- [Your assignment]: Review the material and extract every line in which the word "within" occurs.

(Beginning of Material to process)

Calculations on Hf2Nb4Ag [I4/mmm] with r²SCAN yield a net spin moment of 0.00 Bohr magnetons per atom.

Calculations on AlW8VSi2 [#131] with r²SCAN yield a heat of formation of -0.15 eV atom⁻¹.

Calculations on Zn2SeBr2 [#119] with HSE06+D3 yield a net spin moment of 0.00 Bohr magnetons per atom.

With GGA-PBEsol, we obtain for SnZn4KAs2 [#166] (wavelength: 633, thickness: 10) a lowest plasma energy Ep over electric-field directions of 0.34 eV, a reflectance at 633 nm of 38 %, a plasmonic FOM (−Re ε/Im ε) at 633 nm of 0.00, a CIELAB lightness of 68, a red–green coordinate a* of 0.00 and a b* color value (+ yellow, − blue) of -5.

With r²SCAN+rVV10, we obtain for RbRh2P2 [P4/mmm] a volumetric mass density of 5.89 g cm⁻³, a decomposition energy ΔEd (compound minus competing phases) of 339 meV atom⁻¹, an atomisation energy per atom of 4.41 eV atom⁻¹ and a DOS at EF of 0.46 per eV per atom.

With the Bethe-Salpeter equation (on r²SCAN's bands), we obtain for TaAgO3 [#167] a S1 exciton binding energy (BSE) of 0.217 eV, an energy offset ΔE of the lowest optically bright exciton from the lowest singlet state of 0.000 meV and an energy of the lowest singlet exciton relative to the lowest triplet of 2.6 meV.

With r²SCAN+rVV10, we obtain for Cd2HgMgTe4 [#5] a mean atomic volume of 32.2 Å³ per atom.

Calculations on Rh2CsAs2 [#139] with r²SCAN yield an intraband plasma energy at the r2SCAN level of 3.27 eV, a r2SCAN resistivity of a square wire of width 8 nm at room temperature of 32.3 μΩ-cm, a ρph(77 K) from Ziman's formula with r2SCAN of 3.72 μΩ-cm, a phonon-limited temperature coefficient of resistivity α (r2SCAN, 300 K) of 0.36 % per K, a Drude relaxation time at room temperature (r2SCAN) of 19.8 fs and a resistivity anisotropy ρ_max/ρ_min (r2SCAN) of 8.68.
Simulation summary

According to r2SCAN, the neutral point defect V_W (site 1 of 2) in Ir3Ru3W2 [Pm] (32-atom cell, from the pure elements) has a defect formation energy of 4.5 eV.
At the MS0 level, GeHf2 [I4/mcm] shows a density of states within about 0.4 eV of the Fermi energy of 0.409 states/eV per atom.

Q: What does GGA-PBEsol give for Li₂MgMn₃O₈ (space group R3̄m) (+1.2% strain applied along the [0001] axis)?
A: The volume is 9.8 Å³ per atom.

Calculated properties

Co1 Cr1 Hf1 in Amm2, neutral missing hafnium atom (next to 5 Co, 7 Cr and 4 Hf), 36-atom host supercell; GGA-PBEsol; average DOS within approximately ±0.4 eV of the Fermi level: 1.142 states/eV per atom
Mg2 Ru2 Sn1, (100) surface slab, thickness ≈ 10 Å, indices referred to the ordered cell, Cd substituted for the outermost Mg; HISS; computed electronic band gap: 0.00 eV
As3 B1 Ga2 in I$\bar{4}$m2; GGA-PBEsol; mean atomic volume: 19.3 Å³/atom
Ge7 Rh5 in I4mm, neutral germanium antisite on the rhodium site (5-fold site), 36-atom host supercell; r2SCAN+SOC; average DOS within approximately ±0.4 eV of the Fermi level: 0.340 states/eV per atom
Formula, System, Theory, Remark, Result
the 180° domain wall on (010) in polar orthorhombic (Pca21) ZrO2, "with the tetragonal pattern reversed and the polar layers shifted by half a cell, strained across the polar axis by -3% along a and 0% along b", r2SCAN+rVV10, -, "average length of the bonds formed by Zr within a ferroelectric domain 2.146 Å; avg. Zr bond length, DW region 2.173 Å"
a (001) superlattice of anatase TiO2 and ZrO2, "2 and 2 cation planes in turn, stress-free, space group P21/m", r2SCAN+rVV10, not checked against measurements, mean Zr–X distance (X = bonded atom) 2.076 Å; shortest bond distance involving zirconium 2.033 Å; ECN of Zr 5.8; largest zirconium shift from the ideal position 0.22 Å; mean Ti–X distance (X = bonded atom) 1.946 Å; shortest bond distance involving titanium 1.841 Å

(End of Material to process)

- [Answer to the exercise]:
At the MS0 level, GeHf2 [I4/mcm] shows a density of states within about 0.4 eV of the Fermi energy of 0.409 states/eV per atom.
Co1 Cr1 Hf1 in Amm2, neutral missing hafnium atom (next to 5 Co, 7 Cr and 4 Hf), 36-atom host supercell; GGA-PBEsol; average DOS within approximately ±0.4 eV of the Fermi level: 1.142 states/eV per atom
Ge7 Rh5 in I4mm, neutral germanium antisite on the rhodium site (5-fold site), 36-atom host supercell; r2SCAN+SOC; average DOS within approximately ±0.4 eV of the Fermi level: 0.340 states/eV per atom
the 180° domain wall on (010) in polar orthorhombic (Pca21) ZrO2, "with the tetragonal pattern reversed and the polar layers shifted by half a cell, strained across the polar axis by -3% along a and 0% along b", r2SCAN+rVV10, -, "average length of the bonds formed by Zr within a ferroelectric domain 2.146 Å; avg. Zr bond length, DW region 2.173 Å"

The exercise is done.